Return every line of the listing that includes the string "with".

(Data for analysis Opens)

Relaxed surfaces of IrSbSe (P213)

Miller indices refer to the conventional cell with roughly a = 6.2 Å. A slab's termination, or an adsorbate's site, needn't be the most stable one. Unless it was free, the lattice is the bulk crystal's, which may come from another functional.

A (100) slab (8 Ir, 8 Sb and 8 Se atoms), relaxed in r2SCAN+rVV10:
24
Lattice="6.2068 0 0 0 6.2068 0 0 0 25.1724" pbc="T T F"
Sb 2.223 0.892 7.131
Se 0.723 3.942 7.234
Ir 6.181 6.162 8.019
Ir 2.946 3.129 8.167
Se 3.809 5.479 8.589
Sb 5.386 2.343 8.66
Se 2.341 2.301 10.298
Sb 0.772 5.389 10.279
Ir 3.123 0.004 10.991
Ir 0.01 3.038 11.054
Se 5.45 0.716 11.772
Sb 3.866 3.845 11.802
Sb 2.34 0.742 13.37
Se 0.757 3.82 13.4
Ir 6.197 6.141 14.118
Ir 3.084 3.107 14.182
Sb 5.434 2.286 14.893
Se 3.866 5.405 14.874
Sb 0.82 5.447 16.512
Se 2.398 2.375 16.584
Ir 3.261 0.025 17.005
Ir 0.025 3.058 17.153
Se 5.484 0.838 17.938
Sb 3.984 3.996 18.042

A (201) slab (16 Ir, 16 Sb and 16 Se atoms), relaxed in r2SCAN+rVV10:
48
Lattice="6.2068 0 0 0 13.8787 0 0 0 24.7417" pbc="T T F"
Sb 3.346 1.896 7.081
Sb 2.236 12.117 7.1
Ir 6.121 11.062 7.656
Ir 3.401 4.294 7.818
Se 2.199 6.471 7.824
Se 3.859 10.109 7.793
Se 5.684 4.386 8.419
Se 0.772 1.099 8.523
Ir 3.082 0.057 8.897
Ir 0.035 6.784 9.024
Sb 0.802 9.298 9.238
Sb 5.457 12.908 9.227
Sb 3.824 7.242 9.865
Sb 2.407 3.798 10.062
Ir 3.13 9.743 10.243
Ir 0.047 2.763 10.274
Se 2.401 12.165 10.635
Se 3.929 1.754 10.652
Se 5.463 10.039 11.242
Se 0.705 6.549 11.35
Ir 0.079 12.459 11.661
Ir 3.064 5.58 11.759
Sb 0.815 1.041 12.058
Sb 5.427 4.496 12.054
Sb 2.324 9.382 12.688
Sb 3.919 12.838 12.684
Ir 6.168 8.299 12.983
Ir 3.182 1.42 13.081
Se 3.809 7.33 13.392
Se 2.359 3.84 13.5
Se 5.504 1.714 14.107
Se 0.826 12.124 14.09
Ir 0.026 4.136 14.498
Ir 3.15 11.116 14.468
Sb 5.51 10.08 14.68
Sb 0.721 6.637 14.876
Sb 2.354 0.97 15.515
Sb 3.906 4.581 15.504
Ir 3.138 7.095 15.718
Ir 6.185 13.822 15.845
Se 3.875 12.779 16.219
Se 2.58 9.493 16.323
Se 0.756 3.77 16.949
Se 5.302 7.408 16.918
Ir 0.298 9.585 16.924
Ir 3.018 2.817 17.086
Sb 5.34 1.761 17.641
Sb 0.242 11.983 17.66

A (110) slab (12 Ir, 12 Sb and 12 Se atoms), relaxed in r2SCAN+rVV10:
36
Lattice="6.2068 0 0 0 8.7777 0 0 0 27.4058" pbc="T T F"
Se 2.243 8.012 7.166
Se 3.91 3.419 8.123
Ir 6.111 4.379 8.308
Sb 2.191 5.525 8.364
Ir 0.176 8.539 8.409
Sb 0.827 2.13 9.124
Sb 3.911 8.724 9.234
Ir 3.124 2.24 10.321
Sb 5.396 5.512 10.431
Ir 3.065 6.6 10.537
Se 0.749 7.624 10.526
Se 5.49 2.184 11.385
Se 2.354 4.359 11.553
Ir 6.183 0.013 12.579
Sb 2.347 1.107 12.563
Ir 0.039 4.33 12.584
Se 3.857 7.743 12.644
Sb 3.886 4.388 13.683
Sb 0.783 6.584 13.723
Sb 5.45 1.088 14.842
Ir 3.08 2.181 14.827
Se 0.753 3.229 14.762
Ir 3.143 6.642 14.822
Se 5.457 6.613 15.853
Se 2.386 0.01 16.021
Se 3.853 3.349 16.88
Ir 6.168 4.372 16.869
Sb 2.293 5.46 16.975
Ir 0.021 8.732 17.085
Sb 0.807 2.248 18.172
Sb 3.93 0.064 18.281
Ir 3.28 2.433 18.997
Sb 5.295 5.447 19.042
Ir 3.008 6.593 19.098
Se 0.807 7.553 19.283
Se 5.347 2.96 20.24

A (211) slab (20 Ir, 20 Sb and 20 Se atoms), relaxed in r2SCAN+rVV10 with the first 24 atoms held:
60
Lattice="8.7777 0 0 0 10.7504 0 0 0 26.4058" pbc="T T F"
Se 6.583 0.497 11.007
Sb 6.583 3.127 11.007
Ir 6.583 7.118 11.007
Ir 2.155 7.183 11.03
Sb 4.389 8.513 10.999
Se 0 5.807 11.053
Se 1.138 2.223 11.617
Sb 3.298 4.93 11.644
Ir 0 0.016 12.228
Ir 4.429 0.016 12.297
Se 5.446 5.807 12.884
Sb 7.674 8.513 12.911
Ir 2.194 3.535 13.541
Sb 0 4.93 13.533
Se 2.194 7.664 13.541
Sb 2.194 10.294 13.541
Se 4.389 2.223 13.587
Ir 6.544 3.6 13.564
Sb 7.687 1.347 14.178
Se 5.526 9.39 14.151
Ir 0.04 7.183 14.831
Ir 4.389 7.183 14.762
Se 1.057 2.223 15.418
Sb 3.285 4.93 15.445
Ir 8.447 6.975 7.322
Se 4.462 10.142 7.446
Se 5.581 2.442 7.791
Sb 7.532 4.635 7.784
Se 2.246 4.019 8.377
Sb 0.223 1.249 8.485
Sb 1.815 6.608 8.483
Ir 6.614 0.252 8.557
Ir 3.777 8.204 8.594
Ir 2.354 10.458 8.706
Se 5.42 5.865 9.062
Sb 7.541 8.582 9.054
Ir 0.065 3.556 9.743
Ir 4.369 3.633 9.685
Sb 3.315 1.358 10.376
Se 0.975 9.362 10.39
Se 6.573 4.086 16.042
Sb 6.57 6.685 16.049
Ir 2.071 0.006 16.131
Sb 4.346 1.319 16.145
Ir 6.572 10.679 16.115
Se 8.738 9.331 16.197
Se 1.129 5.833 16.594
Sb 3.359 8.557 16.736
Ir 0.052 3.716 17.255
Ir 4.437 3.574 17.387
Sb 7.692 1.51 17.853
Se 5.488 9.307 18.043
Ir 2.246 6.924 18.35
Se 1.469 0.509 18.536
Ir 6.519 7.027 18.531
Sb 2.186 3.156 18.695
Se 4.363 5.807 18.741
Sb 0.038 8.183 18.691
Se 5.834 2.75 19.331
Sb 7.709 4.844 19.365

(Data for analysis Closes)

# Solution for this exercise
Miller indices refer to the conventional cell with roughly a = 6.2 Å. A slab's termination, or an adsorbate's site, needn't be the most stable one. Unless it was free, the lattice is the bulk crystal's, which may come from another functional.
A (211) slab (20 Ir, 20 Sb and 20 Se atoms), relaxed in r2SCAN+rVV10 with the first 24 atoms held:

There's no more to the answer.